__Your objective__. With the line containing "O 5.743 5.465 15.614" as the starting point, output every line of the data below through its final line, character for character.

Saved data entries:
====

Ti -0.681 10.368 12.686
Ti 7.487 1.828 12.768
O -2.585 10.522 12.779
O 6.827 7.219 12.972
Ti 1.832 3.519 13.168
O 6.102 4.071 13.406
O 6.293 0.708 13.473
O 5.527 9.302 13.503
O 11.41 0.918 13.643
O 2.341 1.803 13.578
O 0.184 3.691 13.734
O -5.188 10.434 13.695
O -2.262 4.68 13.783
O -3.689 8.175 14.011
Ti 7.461 8.602 13.975
O 3.015 9.941 14.025
Ti -1.431 2.825 14.128
Ti 4.612 5.196 14.074
O 1.258 7.395 14.15
O -0.86 9.107 14.155
O 8.19 2.713 14.269
O 3.115 4.302 14.294
Ti -3.002 6.322 14.306
O 4.211 7.08 14.379
Ti 4.75 10.621 14.552
O 8.382 5.619 14.777
Ti 2.911 8.357 15.02
Ti 7.202 4.302 15.099
Ti -0.269 7.875 15.298
O -1.707 6.822 15.46
O 0.018 1.992 15.574
O 10.561 2.858 15.615
O 5.743 5.465 15.614
H 4.012 1.085 15.689
O 5.805 2.772 15.701
O 6.958 8.158 15.657
H -1.401 10.931 15.829
O 6.146 11.053 15.839
C 0.31 0.878 16.035
C 6.04 1.585 16.03
O 4.311 8.951 16.011
Ti 8.897 2.279 16.069
O 10.027 0.285 16.155
C 4.872 0.668 16.207
Ti 5.441 7.352 16.154
O 1.413 9.153 16.171
O 7.213 1.119 16.25
O 2.852 6.786 16.494
H -4.376 11.165 16.517
O 8.089 3.722 16.644
O 0.654 6.468 16.601
H 1.417 4.001 16.705
C 1.831 6.073 16.76
C 1.51 0.715 16.918
H 2.083 1.635 16.981
O -0.554 8.926 17.049
H 3.075 4.375 17.244
H -3.777 7.793 17.17
C 0.628 9.335 17.17
H 4.646 0.577 17.274
C 2.031 4.684 17.296
C 10.141 0.507 17.407
H -3.127 5.547 17.692
H 1.188 0.4 17.914
O 9.475 1.474 17.886
O 5.579 7.166 17.884
H 4.782 10.012 17.905
H 7.957 8.597 18.092
H 5.57 3.731 18.202
C -4.189 7.918 18.182
H 1.087 11.076 18.233
H 1.659 4.638 18.323
C 4.523 10.982 18.319
C 1.097 9.997 18.408
H 11.939 0.302 18.463
H 2.12 9.696 18.623
C 9.516 5.708 18.719
H 6.829 2.639 18.761
N 8.412 6.646 18.753
H -3.412 8.412 18.788
H 3.858 5.67 18.891
H 3.635 7.963 19.039
C 6.042 3.326 19.105
H 9.214 4.74 19.118
H 0.434 9.755 19.235
H -2.624 6.079 19.302
H 4.044 10.902 19.294
Hf 6.527 6.369 19.488
H 5.289 2.723 19.642
N 4.009 6.062 19.817
H 2.196 7.193 19.762
N 6.584 4.383 19.925
C 3.281 7.336 19.856
H 7.544 9.214 20.257
H 2.416 4.893 20.631
H 8.095 3.205 20.817
H 4.054 4.2 20.786
C 3.475 5.121 20.806
H 3.489 7.834 20.805
C 7.273 3.884 21.092
N 6.508 7.608 21.123
C 7.142 8.901 21.222
H 6.432 9.676 21.557
H 7.709 4.707 21.668
H 6.6 3.327 21.765
H 3.559 5.563 21.799
H -5.023 8.898 21.941
H 5.591 6.16 22.339
C 5.976 7.182 22.396
H 5.153 7.831 22.745
H 6.745 7.195 23.185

====

__Result of the task__.
O 5.743 5.465 15.614
H 4.012 1.085 15.689
O 5.805 2.772 15.701
O 6.958 8.158 15.657
H -1.401 10.931 15.829
O 6.146 11.053 15.839
C 0.31 0.878 16.035
C 6.04 1.585 16.03
O 4.311 8.951 16.011
Ti 8.897 2.279 16.069
O 10.027 0.285 16.155
C 4.872 0.668 16.207
Ti 5.441 7.352 16.154
O 1.413 9.153 16.171
O 7.213 1.119 16.25
O 2.852 6.786 16.494
H -4.376 11.165 16.517
O 8.089 3.722 16.644
O 0.654 6.468 16.601
H 1.417 4.001 16.705
C 1.831 6.073 16.76
C 1.51 0.715 16.918
H 2.083 1.635 16.981
O -0.554 8.926 17.049
H 3.075 4.375 17.244
H -3.777 7.793 17.17
C 0.628 9.335 17.17
H 4.646 0.577 17.274
C 2.031 4.684 17.296
C 10.141 0.507 17.407
H -3.127 5.547 17.692
H 1.188 0.4 17.914
O 9.475 1.474 17.886
O 5.579 7.166 17.884
H 4.782 10.012 17.905
H 7.957 8.597 18.092
H 5.57 3.731 18.202
C -4.189 7.918 18.182
H 1.087 11.076 18.233
H 1.659 4.638 18.323
C 4.523 10.982 18.319
C 1.097 9.997 18.408
H 11.939 0.302 18.463
H 2.12 9.696 18.623
C 9.516 5.708 18.719
H 6.829 2.639 18.761
N 8.412 6.646 18.753
H -3.412 8.412 18.788
H 3.858 5.67 18.891
H 3.635 7.963 19.039
C 6.042 3.326 19.105
H 9.214 4.74 19.118
H 0.434 9.755 19.235
H -2.624 6.079 19.302
H 4.044 10.902 19.294
Hf 6.527 6.369 19.488
H 5.289 2.723 19.642
N 4.009 6.062 19.817
H 2.196 7.193 19.762
N 6.584 4.383 19.925
C 3.281 7.336 19.856
H 7.544 9.214 20.257
H 2.416 4.893 20.631
H 8.095 3.205 20.817
H 4.054 4.2 20.786
C 3.475 5.121 20.806
H 3.489 7.834 20.805
C 7.273 3.884 21.092
N 6.508 7.608 21.123
C 7.142 8.901 21.222
H 6.432 9.676 21.557
H 7.709 4.707 21.668
H 6.6 3.327 21.765
H 3.559 5.563 21.799
H -5.023 8.898 21.941
H 5.591 6.16 22.339
C 5.976 7.182 22.396
H 5.153 7.831 22.745
H 6.745 7.195 23.185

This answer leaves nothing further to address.